> WORK TO BE COMPLETED: Up to and including the line with "For the shift", return every line from the start of the entries below exactly.

Start of MATERIAL SHOWN

These calculated values have been blurred a little, so none is exact.

For the shift of the electron barrier of Si0.5Ge0.5 contacted by amorphous Ti0.33(Si,Ge)0.67 (sample 4) with P in place of Ge at site 3 of plane 3 (neighboring atoms: 3 Ge, 1 Si), approximate r2SCAN (VASP, relaxed) yields -0.31 eV.
The binding energy (positive if they attract) (between neutral defects) obtained with approximate DFT-HSE06 for the complex formed by a magnesium substitutional on silicon and a germanium substitutional on silicon in α-quartz silicon dioxide (P3221, trigonal) (remark: the host may rearrange around Mg_Si(0)) is 0.27 eV.
System: nitrogen-vacancy-assisted migration of nitrogen-site arsenic in zincblende boron nitride (F-43m, cubic, q=+1); functional: approximate DFT-r2SCAN; top of the highest hop in which the guest moves: 4.73 eV.
The table lists the approximate r2SCAN (VASP, on a learned potential's structure, mesh ang: 32) segregation energy per defect for the C-doped Cu Σ11(113) grain boundary (interstitial site 1, 2-fold cell) as about -0.4 eV.
For Sb replacing Ge or Si at the interface between Ge and the Si(111) substrate (1.95×10¹⁴/cm²), approximate DFT-HSE06 gives the segregation energy (from the interior of Ge) as about -0.3 eV.
We report the approximate r2SCAN+rVV10 with HSE06 band edges valence offset (film less substrate) for R-3m SrZrN2(10-14) on P2/c InNbO4(11-1) as about 2.9 eV.
For the complex formed by a vacant oxygen site and a vacant oxygen site in A-lanthanum(III) oxide, the binding energy (positive if they attract) (v_O(+1) + v_O(+2) → v_O–v_O(+3)) expected from approximate DFT-r2SCAN is about -0.58 eV.
For a system consisting of Pnma GeSe(100) on Fm-3m BaO(100), the approximate r2SCAN+rVV10 with HSE06 band edges conduction offset (film less substrate) is -1.28 eV.
In the case of the complex formed by a silicon substitutional on hafnium and a nitrogen substitutional on oxygen in hafnium dioxide (Pca21, orthorhombic), the lowest energy found relative to the nearest pair (charge -1, 4.0 Å apart) from approximate DFT-r2SCAN is about 0.4 eV.
For Ru (11-23) GB structure 2 with S_i at site 1, the approximate r2SCAN (Ansatz, relaxing) segregation energy per defect is -3.16 eV.
If approximate r2SCAN+rVV10 is used for monolayer SnSe on Pb(111), the resulting unrelaxed work of separation is 0.17 J/m².
At the approximate DFT-HSE06 level, the transition level above valence band (0/-2) for the complex formed by hydrogen at an interstitial site and a fluorine substitutional on oxygen in α-aluminium oxide (R-3c, rhombohedral) is 8.07 eV.
Modelling hafnium-vacancy-assisted migration of hafnium-site silicon in monoclinic hafnium dioxide (P21/c, monoclinic, q=-4) with approximate DFT-r2SCAN, one finds that the top of the highest hop in which the guest moves is about 3.90 eV.
Estimates for ideal, clean interfaces

- tetragonal SnO2(100)/rhombohedral IrF3(10-14) stack: ML-estimated r2SCAN+rVV10 work of separation 2.23 J/m²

Machine-learning estimates, not calculations

{"compound": "Ta2Te3 (20-1)/Cr2AlC (10-10)", "method": "ML-estimated r2SCAN+rVV10", "work of separation [J/m²]": 0.5}
{"compound": "Nb2Se9 (010)/NdSe2 (100)", "method": "ML-estimated r2SCAN+rVV10", "work of separation [J/m²]": 0.6}
{"compound": "I4/mcm Zr2Ni(110) on Pm-3m NbRh3(100)", "method": "ML-estimated r2SCAN+rVV10", "work of separation [J/m²]": 5.1}
{"compound": "Ir (100)/SrS2 (100)", "method": "ML-estimated r2SCAN+rVV10", "remark": "this method failed a lab check: work of separation", "work of separation [J/m²]": 2.3}
{"compound": "I-4 Ni3P(110) on P-6m2 WN(0001)", "method": "ML-estimated r2SCAN+rVV10", "work of separation [J/m²]": 4.4}
{"compound": "Cmcm ScSi(010) on Pm-3m Fe4N(100)", "method": "ML-estimated r2SCAN+rVV10", "work of separation [J/m²]": 3.6}
{"compound": "CaAg (001)/Rb2Se (111)", "method": "ML-estimated r2SCAN+rVV10", "remark": "this method failed a lab check: work of separation", "work of separation [J/m²]": 0.4}
{"compound": "P42/mnm MoO2(101) on Pna21 BeSiN2(100)", "method": "ML-estimated r2SCAN+rVV10", "remark": "this method failed a lab check: work of separation", "work of separation [J/m²]": 3.1}
{"compound": "AlB2-type YSi2 (11-20)/Hf5Te4 (110)", "method": "ML-estimated r2SCAN+rVV10", "work of separation [J/m²]": 1.2}
{"compound": "Ti3O (10-10)/PtTe (0001)", "method": "ML-estimated r2SCAN+rVV10", "work of separation [J/m²]": 2.3}
{"compound": "Cr3Si (100)/IrO2 (101)", "method": "ML-estimated r2SCAN+rVV10", "work of separation [J/m²]": 4.1}
{"compound": "Pt(111) on C-ended WC(0001) (tungsten carbide structure)", "method": "ML-estimated r2SCAN+rVV10", "remark": "this method has passed no lab check, and failed one on pairs that react", "work of separation [J/m²]": 4.7}
{"compound": "Nb3Sn (110)/HfMo2 (110)", "method": "ML-estimated r2SCAN+rVV10", "work of separation [J/m²]": 6.3}
{"compound": "Ag2F (10-10)/NbRu (110)", "method": "ML-estimated r2SCAN+rVV10", "work of separation [J/m²]": 2.9}
{"compound": "tetragonal YSi2 (103)/TiSe (10-10)", "method": "ML-estimated r2SCAN+rVV10", "work of separation [J/m²]": 1.2}
{"compound": "PdCoO2 (01-15)/Sr3V2O8 (0001)", "method": "ML-estimated r2SCAN+rVV10", "remark": "this method failed a lab check: work of separation", "work of separation [J/m²]": 1}
{"compound": "UO3 (100)/SrSnO3 (010)", "method": "ML-estimated r2SCAN+rVV10", "work of separation [J/m²]": 1.3}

Machine-learning estimates, not calculations

ML-r²SCAN+rVV10 gives Sr₂PdO₃ (001) (Immm) with a HfMo₂ (111) (Fd3̄m) overlayer (remark: this method failed a lab check: work of separation) a work of separation (WoS) of 1.98 J m⁻².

Estimated by a model fitted to DFT

ML-predicted r2SCAN+rVV10 predicts that NaBr (100) on SrBi$_{2}$O$_{4}$ (100) has a work of separation of 0.28 J/m². ML-predicted r2SCAN+rVV10 gives TiGa$_{3}$ (112) on MoGe$_{2}$ (001) a work of separation of 2.98 J/m². ML-predicted r2SCAN+rVV10 gives the Ca (001)–SrF$_{2}$ (110) interface (remark: this method failed a lab check: a work of adhesion's change between two substrates) a work of separation of 0.51 J/m². ML-predicted r2SCAN+rVV10 gives MnPt (001) on TiAl (101) a work of separation of 4 J/m². ML-predicted r2SCAN+rVV10 predicts that Y$_{2}$C (0001) on β-Co (100) has a work of separation of 3.25 J/m². ML-predicted r2SCAN+rVV10 gives Pt$_{3}$Ge$_{2}$ (100) on Mo (110) a work of separation of 4.14 J/m². ML-predicted r2SCAN+rVV10 gives Rh (110) on RbTmS$_{2}$ (10-11) (remark: this method failed a lab check: work of separation) a work of separation of 1.52 J/m². ML-predicted r2SCAN+rVV10 predicts that LiTl (110) on CsBr (110) (remark: this method failed a lab check: work of separation) has a work of separation of 0.4 J/m². ML-predicted r2SCAN+rVV10 gives Cu (100) on SrMg (110) a work of separation of 2.07 J/m². ML-predicted r2SCAN+rVV10 gives P4/mbm Ta3B2(100) on Pm-3m LaSn3(110) a work of separation of 2.57 J/m². ML-predicted r2SCAN+rVV10 predicts that Pd(001) on LaInO3(010) (orthorhombic perovskite structure) (remark: this method failed a lab check: a work of adhesion's change between two substrates) has a work of separation of 2.06 J/m². ML-predicted r2SCAN+rVV10 gives the Ni (001)–Mo$_{2}$B (101) interface (remark: this method has passed no lab check, and failed one on pairs that react) a work of separation of 4.72 J/m². ML-predicted r2SCAN+rVV10 predicts that ScGe (111) on Ga$_{2}$Te$_{5}$ (121) (remark: this method failed a lab check: work of separation) has a work of separation of 1.09 J/m². ML-predicted r2SCAN+rVV10 gives Cs$_{2}$S (100) on MgS (100) a work of separation of 0.26 J/m². ML-predicted r2SCAN+rVV10 predicts that HfW$_{2}$ (100) on Ag (111) has a work of separation of 3.09 J/m². ML-predicted r2SCAN+rVV10 predicts that CoAl (100) on SrSnO$_{3}$ (010) (remark: this method failed a lab check: work of separation) has a work of separation of 3.63 J/m². ML-predicted r2SCAN+rVV10 gives BaAg$_{2}$ (011) on AuI (001) (remark: this method failed a lab check: work of separation) a work of separation of 0.73 J/m². ML-predicted r2SCAN+rVV10 predicts that Nb$_{3}$Se$_{4}$ (11-20) on PtSi (011) has a work of separation of 0.92 J/m². ML-predicted r2SCAN+rVV10 predicts that RuB$_{2}$ (110) on NdPdBi (110) (remark: this method failed a lab check: work of separation) has a work of separation of 2.32 J/m². ML-predicted r2SCAN+rVV10 gives Rh (111) on ScAl$_{3}$ (110) a work of separation of 4.3 J/m². ML-predicted r2SCAN+rVV10 gives the Ni (001)–LaAlO$_{3}$ (10−14) interface (remark: this method failed a lab check: a work of adhesion's change between two substrates) a work of separation of 1.63 J/m². ML-predicted r2SCAN+rVV10 predicts that P63/mmc Hf(10-11) on Pm-3m SrMg(110) has a work of separation of 1.92 J/m². ML-predicted r2SCAN+rVV10 predicts that P63/mmc AlTi4N3(0001) on R-3m RbSmO2(10-14) (remark: this method failed a lab check: work of separation) has a work of separation of 1.55 J/m². ML-predicted r2SCAN+rVV10 gives Ti$_{5}$Te$_{4}$ (100) on Cd (0001) a work of separation of 0.41 J/m².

Provenance: each value below was estimated by a machine-learned model emulating the named method, and none was calculated or measured. Some random noise has been added.

Question: For zinc on a host lattice site at the buried interface of ScIr-covered Si(111) (remark: an idealized interface), what is the interface segregation energy (referenced to the dopant inside the semiconductor, negative if the best interface site attracts it) in surrogate r2SCAN meta-GGA? Answer: -1.8 eV.
Here the segregation energy (negative when the best interface site is more stable than a site inside the semiconductor) for the molybdenum interstitial in the interfacial region of ZrGe (FeB type)/Si(111) (remark: an idealized interface) is given by surrogate r2SCAN meta-GGA as about -1.75 eV.
If you need the segregation energy (minimum dopant energy over interface sites minus its energy within the semiconductor) for an interstitial nickel atom sitting between the Ta film and the Si(110) surface (remark: an idealized interface), surrogate r2SCAN meta-GGA gives -1.94 eV.
According to surrogate r2SCAN meta-GGA, the energy of segregation (dopant at the optimal interface site minus dopant in the semiconductor) for boron on the Si sublattice at the interface that Si(111) forms with V3Ge (remark: an idealized interface) equals -0.97 eV.
The surrogate r2SCAN meta-GGA result for the dopant segregation energy of interstitial palladium at the Pb/Si(110) interface (remark: an idealized interface) is -1.6 eV.
Going by surrogate r2SCAN meta-GGA, the segregation energy (final minus initial energy as the dopant leaves the semiconductor interior for the best interface site) for the Yb3Si5 (AlB2 type with ordered vacancies)/SiGe(001) heterointerface hosting an extra sodium atom between lattice sites (remark: an idealized interface) should be 0.0 eV.
Based on surrogate r2SCAN meta-GGA, the minimum segregation energy (interface minus semiconductor interior, at the most favourable site) for an extra silver atom between lattice sites at the Si(111) face beneath a layer of Mo (remark: an idealized interface) is estimated at about -1.7 eV.
Evaluating the best-site segregation energy (interface minus semiconductor interior) for a substitutional nitrogen atom at the interface that Ge(111) forms with Hf5Si3 (remark: an idealized interface) with surrogate r2SCAN meta-GGA gives -4.9 eV.
The surrogate r2SCAN meta-GGA prediction for the interfacial segregation energy of one copper atom in an interstitial position where C49-TiSi2 meets SiGe(110) (remark: an idealized interface) is about -1.4 eV.
Result for an interface between Yb (fcc) and Si(111) containing a single boron interstitial (remark: an idealized interface), surrogate r2SCAN meta-GGA level, segregation energy: -3.94 eV.
In the surrogate r2SCAN meta-GGA description of a single oxygen interstitial sitting between the La film and the Si(110) surface (remark: an idealized interface), the solute segregation energy (energy with the dopant at its preferred interface site less that with it in the semiconductor) is about -2.7 eV.
Within surrogate r2SCAN meta-GGA, the segregation energy per atom (most stable interface position minus a position inside the semiconductor) for ZrSi2 on Si(110) with the Ru_i defect at the interface (remark: an idealized interface) comes to about -2.13 eV.
Applied to one lithium atom in an interstitial position at the Si(001) face beneath a layer of YSb (rock salt) (remark: an idealized interface), surrogate r2SCAN meta-GGA gives the best-site segregation energy (interface minus semiconductor interior) as -0.3 eV.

End of MATERIAL SHOWN

> ANSWER TO THE EXERCISE:
These calculated values have been blurred a little, so none is exact.

For the shift of the electron barrier of Si0.5Ge0.5 contacted by amorphous Ti0.33(Si,Ge)0.67 (sample 4) with P in place of Ge at site 3 of plane 3 (neighboring atoms: 3 Ge, 1 Si), approximate r2SCAN (VASP, relaxed) yields -0.31 eV.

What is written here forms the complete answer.